Every entry below must be transcribed exactly, with no line missing.

Records from a data collection
────────────────────────────────────────
First-principles data

Crystal & System & Theory & Remark & Result \\
\hline
CH3Cl adsorbed on the clean Cu(111) surface & coverage 1.14 × 10¹⁴ cm⁻², molecular state & r2SCAN+rVV10 & - & minimum Cl-Cu distance between adsorbate Cl and surface Cu 2.52 angstrom; largest change in C-Cl bond length on adsorption 0.016 angstrom; largest change in C-H bond length on adsorption 0.003 angstrom \\
HfCp2Cl2 adsorbed on bare Cu2O(111) & coverage 0.81 per nm², intact & r2SCAN+rVV10 & partly dissociated, with a bond stretched by over 18% & minimum Cl-Cu distance between adsorbate Cl and surface Cu 2.14 angstrom; minimum Hf-O distance between adsorbate Hf and surface O 2.06 angstrom; largest change in Hf-Cl bond length on adsorption 0.442 angstrom; largest change in Hf-C bond length on adsorption 0.104 angstrom; largest change in C-C bond length on adsorption -0.015 angstrom \\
────────────────────────────────────────
• OUTPUT BELOW:
First-principles data

Crystal & System & Theory & Remark & Result \\
\hline
CH3Cl adsorbed on the clean Cu(111) surface & coverage 1.14 × 10¹⁴ cm⁻², molecular state & r2SCAN+rVV10 & - & minimum Cl-Cu distance between adsorbate Cl and surface Cu 2.52 angstrom; largest change in C-Cl bond length on adsorption 0.016 angstrom; largest change in C-H bond length on adsorption 0.003 angstrom \\
HfCp2Cl2 adsorbed on bare Cu2O(111) & coverage 0.81 per nm², intact & r2SCAN+rVV10 & partly dissociated, with a bond stretched by over 18% & minimum Cl-Cu distance between adsorbate Cl and surface Cu 2.14 angstrom; minimum Hf-O distance between adsorbate Hf and surface O 2.06 angstrom; largest change in Hf-Cl bond length on adsorption 0.442 angstrom; largest change in Hf-C bond length on adsorption 0.104 angstrom; largest change in C-C bond length on adsorption -0.015 angstrom \\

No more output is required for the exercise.